» **Exercise goal**:
Copy every line from the records below that carries the word "OMat".

Saved entries:
—————

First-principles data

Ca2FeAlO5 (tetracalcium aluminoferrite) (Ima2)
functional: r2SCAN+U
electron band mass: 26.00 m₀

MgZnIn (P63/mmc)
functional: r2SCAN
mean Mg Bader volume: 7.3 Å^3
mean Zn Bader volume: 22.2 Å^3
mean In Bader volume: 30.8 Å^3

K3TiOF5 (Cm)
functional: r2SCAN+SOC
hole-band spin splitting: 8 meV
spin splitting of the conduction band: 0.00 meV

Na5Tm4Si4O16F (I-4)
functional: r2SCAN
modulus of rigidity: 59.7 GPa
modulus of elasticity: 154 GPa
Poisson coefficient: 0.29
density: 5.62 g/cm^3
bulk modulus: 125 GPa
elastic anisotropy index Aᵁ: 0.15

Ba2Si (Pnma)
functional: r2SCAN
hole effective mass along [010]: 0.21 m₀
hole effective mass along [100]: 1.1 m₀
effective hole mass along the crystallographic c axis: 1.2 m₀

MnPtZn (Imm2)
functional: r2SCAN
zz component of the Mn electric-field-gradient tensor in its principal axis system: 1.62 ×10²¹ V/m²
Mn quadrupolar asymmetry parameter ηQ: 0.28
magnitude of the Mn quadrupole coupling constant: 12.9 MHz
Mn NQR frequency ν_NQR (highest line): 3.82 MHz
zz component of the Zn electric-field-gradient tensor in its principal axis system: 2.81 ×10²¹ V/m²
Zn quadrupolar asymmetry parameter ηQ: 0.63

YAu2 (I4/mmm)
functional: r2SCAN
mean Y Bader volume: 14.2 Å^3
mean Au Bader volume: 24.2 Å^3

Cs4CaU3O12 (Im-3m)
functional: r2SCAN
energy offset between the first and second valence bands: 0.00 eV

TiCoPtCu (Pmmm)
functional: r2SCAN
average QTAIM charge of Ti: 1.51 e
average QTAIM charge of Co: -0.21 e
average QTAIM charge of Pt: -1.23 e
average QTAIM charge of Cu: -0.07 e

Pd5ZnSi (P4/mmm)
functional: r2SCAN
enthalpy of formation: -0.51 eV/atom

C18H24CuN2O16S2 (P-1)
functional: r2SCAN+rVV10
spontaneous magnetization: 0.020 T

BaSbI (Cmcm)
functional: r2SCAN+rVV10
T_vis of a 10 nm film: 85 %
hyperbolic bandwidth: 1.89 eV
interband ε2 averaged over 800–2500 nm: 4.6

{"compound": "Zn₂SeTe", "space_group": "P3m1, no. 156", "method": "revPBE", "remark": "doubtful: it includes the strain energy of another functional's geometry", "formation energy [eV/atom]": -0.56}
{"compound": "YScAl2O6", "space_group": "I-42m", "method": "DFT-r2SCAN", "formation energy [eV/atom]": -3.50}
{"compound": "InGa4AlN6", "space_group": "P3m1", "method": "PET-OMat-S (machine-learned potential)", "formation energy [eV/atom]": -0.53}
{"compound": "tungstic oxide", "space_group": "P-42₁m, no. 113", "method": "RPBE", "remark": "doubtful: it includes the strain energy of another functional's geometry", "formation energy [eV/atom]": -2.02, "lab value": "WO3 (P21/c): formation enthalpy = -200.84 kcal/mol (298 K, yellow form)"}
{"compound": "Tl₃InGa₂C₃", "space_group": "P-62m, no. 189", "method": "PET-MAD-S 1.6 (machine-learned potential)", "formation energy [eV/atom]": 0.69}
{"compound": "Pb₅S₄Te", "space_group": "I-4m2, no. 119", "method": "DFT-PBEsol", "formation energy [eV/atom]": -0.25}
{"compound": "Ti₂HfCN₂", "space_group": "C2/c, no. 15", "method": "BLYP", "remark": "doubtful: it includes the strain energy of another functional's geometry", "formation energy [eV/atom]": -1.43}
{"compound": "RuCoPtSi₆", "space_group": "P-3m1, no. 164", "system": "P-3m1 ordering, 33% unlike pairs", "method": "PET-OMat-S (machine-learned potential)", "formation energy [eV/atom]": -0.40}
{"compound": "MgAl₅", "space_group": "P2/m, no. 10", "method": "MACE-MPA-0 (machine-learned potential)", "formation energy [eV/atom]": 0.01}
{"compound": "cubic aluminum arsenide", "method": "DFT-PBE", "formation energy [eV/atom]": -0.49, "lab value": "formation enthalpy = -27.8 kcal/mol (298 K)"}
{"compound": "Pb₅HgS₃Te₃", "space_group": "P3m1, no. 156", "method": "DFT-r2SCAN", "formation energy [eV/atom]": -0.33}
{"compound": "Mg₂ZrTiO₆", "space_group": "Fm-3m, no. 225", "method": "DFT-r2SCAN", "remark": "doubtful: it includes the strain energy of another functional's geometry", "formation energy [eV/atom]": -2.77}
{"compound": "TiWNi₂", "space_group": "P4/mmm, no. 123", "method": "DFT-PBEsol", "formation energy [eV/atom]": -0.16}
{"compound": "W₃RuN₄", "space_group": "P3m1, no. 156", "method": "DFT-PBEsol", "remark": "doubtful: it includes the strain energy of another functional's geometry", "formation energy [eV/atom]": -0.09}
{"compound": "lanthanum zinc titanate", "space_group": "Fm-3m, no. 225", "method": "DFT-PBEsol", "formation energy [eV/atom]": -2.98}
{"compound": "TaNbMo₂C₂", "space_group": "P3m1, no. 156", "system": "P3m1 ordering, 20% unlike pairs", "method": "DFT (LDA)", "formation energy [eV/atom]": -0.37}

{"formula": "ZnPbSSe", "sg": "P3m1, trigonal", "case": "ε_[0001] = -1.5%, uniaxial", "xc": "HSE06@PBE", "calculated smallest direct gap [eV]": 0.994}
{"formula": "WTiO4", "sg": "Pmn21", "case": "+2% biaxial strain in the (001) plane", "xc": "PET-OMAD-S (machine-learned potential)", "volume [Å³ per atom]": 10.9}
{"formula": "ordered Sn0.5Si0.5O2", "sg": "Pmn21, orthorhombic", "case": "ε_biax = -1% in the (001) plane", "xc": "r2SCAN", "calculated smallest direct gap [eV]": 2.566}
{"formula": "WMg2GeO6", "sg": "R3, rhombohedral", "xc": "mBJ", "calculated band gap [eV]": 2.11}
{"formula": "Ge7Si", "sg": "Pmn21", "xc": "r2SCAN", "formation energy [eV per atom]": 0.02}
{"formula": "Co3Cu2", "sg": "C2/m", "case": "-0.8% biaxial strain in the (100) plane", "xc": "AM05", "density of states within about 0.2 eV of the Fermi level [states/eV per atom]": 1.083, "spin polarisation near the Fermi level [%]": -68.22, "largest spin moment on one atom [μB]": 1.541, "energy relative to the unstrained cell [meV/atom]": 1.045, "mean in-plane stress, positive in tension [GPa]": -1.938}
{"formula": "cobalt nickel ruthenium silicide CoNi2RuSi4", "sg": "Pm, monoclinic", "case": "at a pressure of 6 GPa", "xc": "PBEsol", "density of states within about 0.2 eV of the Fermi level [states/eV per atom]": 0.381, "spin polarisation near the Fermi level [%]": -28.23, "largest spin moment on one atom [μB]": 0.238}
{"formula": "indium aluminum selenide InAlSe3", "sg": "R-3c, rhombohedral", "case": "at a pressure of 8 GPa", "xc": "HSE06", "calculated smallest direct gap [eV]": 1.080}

—————

» **Response area**:
{"compound": "InGa4AlN6", "space_group": "P3m1", "method": "PET-OMat-S (machine-learned potential)", "formation energy [eV/atom]": -0.53}
{"compound": "RuCoPtSi₆", "space_group": "P-3m1, no. 164", "system": "P-3m1 ordering, 33% unlike pairs", "method": "PET-OMat-S (machine-learned potential)", "formation energy [eV/atom]": -0.40}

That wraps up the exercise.